#### What you need to do
In the listing below, the lines starting with the line with "Calculations on F-43m" and going on through the line with "At the ML-r²SCAN+rVV10" are to be reproduced exactly, and only those.

#### Supplied material
● ● ● ● ●
# Estimates from a network trained on simulations for possibly hypothetical materials (not simulated directly)

Calculations on F-43m gallium phosphide (110) with a R-3m KSmS2(10-14) overlayer with ML-r2SCAN+rVV10 with HSE06 band edges (remark: 4f levels left out) yield an E_v(KSmS2) - E_v(GaP) of -1.01 eV.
At the ML-r²SCAN+rVV10 with HSE06 band edges level, CaTiO3(100) with a MgGeN2(010) overlayer, lattice match 2 shows a valence offset (film less substrate) of 1.61 eV.
According to ML-r²SCAN+rVV10 with HSE06 band edges, I-42d AgAlS2(101) on Pmmm KAuO2(010) has a valence offset (film less substrate) of -1.81 eV.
● ● ● ● ●
#### Reply
Calculations on F-43m gallium phosphide (110) with a R-3m KSmS2(10-14) overlayer with ML-r2SCAN+rVV10 with HSE06 band edges (remark: 4f levels left out) yield an E_v(KSmS2) - E_v(GaP) of -1.01 eV.
At the ML-r²SCAN+rVV10 with HSE06 band edges level, CaTiO3(100) with a MgGeN2(010) overlayer, lattice match 2 shows a valence offset (film less substrate) of 1.61 eV.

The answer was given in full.